* _Exercise requirements_:
Copy each line of the entries below that contains the string "orbit".

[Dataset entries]
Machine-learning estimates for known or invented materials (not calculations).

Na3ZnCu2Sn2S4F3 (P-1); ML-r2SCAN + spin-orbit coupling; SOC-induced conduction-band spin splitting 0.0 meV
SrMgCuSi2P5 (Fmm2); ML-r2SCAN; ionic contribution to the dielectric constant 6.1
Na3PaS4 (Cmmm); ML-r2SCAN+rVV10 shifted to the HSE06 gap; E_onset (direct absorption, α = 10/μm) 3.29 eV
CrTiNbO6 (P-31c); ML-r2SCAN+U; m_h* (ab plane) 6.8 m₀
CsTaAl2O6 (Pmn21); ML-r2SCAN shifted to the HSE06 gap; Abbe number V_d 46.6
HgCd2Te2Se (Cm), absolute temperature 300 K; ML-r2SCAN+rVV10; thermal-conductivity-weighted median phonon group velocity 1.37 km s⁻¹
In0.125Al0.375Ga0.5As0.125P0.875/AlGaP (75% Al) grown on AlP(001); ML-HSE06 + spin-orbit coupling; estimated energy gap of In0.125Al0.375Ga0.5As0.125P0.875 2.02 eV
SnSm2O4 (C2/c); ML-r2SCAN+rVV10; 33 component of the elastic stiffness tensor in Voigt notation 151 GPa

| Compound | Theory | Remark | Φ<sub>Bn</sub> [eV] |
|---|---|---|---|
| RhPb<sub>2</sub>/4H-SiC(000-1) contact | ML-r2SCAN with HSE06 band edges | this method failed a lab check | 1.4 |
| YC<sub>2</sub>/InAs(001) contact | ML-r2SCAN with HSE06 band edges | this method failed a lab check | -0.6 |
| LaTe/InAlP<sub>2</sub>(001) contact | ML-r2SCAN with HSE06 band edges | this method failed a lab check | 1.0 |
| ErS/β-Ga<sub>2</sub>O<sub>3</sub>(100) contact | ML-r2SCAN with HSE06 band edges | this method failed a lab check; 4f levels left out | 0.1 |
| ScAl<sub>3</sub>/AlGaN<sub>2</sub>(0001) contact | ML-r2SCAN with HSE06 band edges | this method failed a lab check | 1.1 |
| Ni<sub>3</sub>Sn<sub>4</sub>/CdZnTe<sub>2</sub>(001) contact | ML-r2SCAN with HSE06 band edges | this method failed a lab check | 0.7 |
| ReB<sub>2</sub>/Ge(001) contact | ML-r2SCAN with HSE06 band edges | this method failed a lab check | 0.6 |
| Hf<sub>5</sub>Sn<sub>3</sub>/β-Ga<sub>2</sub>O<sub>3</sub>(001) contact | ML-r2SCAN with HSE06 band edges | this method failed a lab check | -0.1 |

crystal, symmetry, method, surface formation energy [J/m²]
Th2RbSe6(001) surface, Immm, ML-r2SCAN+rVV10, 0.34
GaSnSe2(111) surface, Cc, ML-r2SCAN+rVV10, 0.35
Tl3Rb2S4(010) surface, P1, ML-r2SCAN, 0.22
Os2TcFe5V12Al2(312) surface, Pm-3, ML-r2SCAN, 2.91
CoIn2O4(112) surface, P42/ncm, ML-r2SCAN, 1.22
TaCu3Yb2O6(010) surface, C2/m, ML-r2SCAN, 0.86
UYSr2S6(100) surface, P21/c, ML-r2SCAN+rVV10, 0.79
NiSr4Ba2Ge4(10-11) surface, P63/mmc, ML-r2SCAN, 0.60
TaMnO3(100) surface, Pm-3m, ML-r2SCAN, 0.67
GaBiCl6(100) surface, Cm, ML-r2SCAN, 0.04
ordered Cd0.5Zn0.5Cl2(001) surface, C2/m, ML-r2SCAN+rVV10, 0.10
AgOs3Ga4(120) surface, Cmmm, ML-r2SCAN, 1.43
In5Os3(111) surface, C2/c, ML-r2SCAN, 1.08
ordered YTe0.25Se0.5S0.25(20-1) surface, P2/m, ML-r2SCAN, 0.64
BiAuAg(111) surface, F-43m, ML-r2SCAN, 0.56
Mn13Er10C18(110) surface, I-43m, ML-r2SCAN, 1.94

* _Finished exercise_:
Na3ZnCu2Sn2S4F3 (P-1); ML-r2SCAN + spin-orbit coupling; SOC-induced conduction-band spin splitting 0.0 meV
In0.125Al0.375Ga0.5As0.125P0.875/AlGaP (75% Al) grown on AlP(001); ML-HSE06 + spin-orbit coupling; estimated energy gap of In0.125Al0.375Ga0.5As0.125P0.875 2.02 eV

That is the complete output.